**Problem description**
The required output is the line with "[HSE06 with spin-orbit" and each line that follows it to the end of the entries below, copied exactly and with nothing added.

**Saved data entries**
☆ ☆ ☆ ☆ ☆

Simulation summary

[r2SCAN+U, averaged at 300 K] FeCuLa2O6 (space group R-3, rhombohedral): average hole effective mass = 0.58 mₑ
[r2SCAN+rVV10] PdCs2Sb2 (space group Cmcm, orthorhombic), temperature: 300: largest principal value of the r2SCAN BTE lattice thermal conductivity tensor at room temperature = 0.57 W/(m·K), smallest eigenvalue of the κL tensor at room temperature (r2SCAN-BTE) = 0.27 W/(m·K), κL anisotropy (max/min) at room temperature from the r²SCAN phonon BTE = 2.09, average lattice thermal conductivity κL at room temperature without isotope scattering (Boltzmann transport equation, r2SCAN) = 0.39 W/(m·K), average phonon linewidth-to-frequency ratio at room temperature from the Boltzmann transport equation with r2SCAN = 5.3 %, fraction of the phonon thermal conductivity carried by interband tunneling at room temperature (r2SCAN BTE) = 20 %
[HSE06 with spin-orbit coupling] VTl3S4 (space group I-43m, cubic): theoretical electronic band gap = 2.59 eV [observed: band gap 1.76 eV (cubic, photoconductivity)]
[r2SCAN+rVV10] Nb2SbO7F (space group Cmmm, orthorhombic): magnetization M = 0.00 μB/atom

☆ ☆ ☆ ☆ ☆

**Task output**
[HSE06 with spin-orbit coupling] VTl3S4 (space group I-43m, cubic): theoretical electronic band gap = 2.59 eV [observed: band gap 1.76 eV (cubic, photoconductivity)]
[r2SCAN+rVV10] Nb2SbO7F (space group Cmmm, orthorhombic): magnetization M = 0.00 μB/atom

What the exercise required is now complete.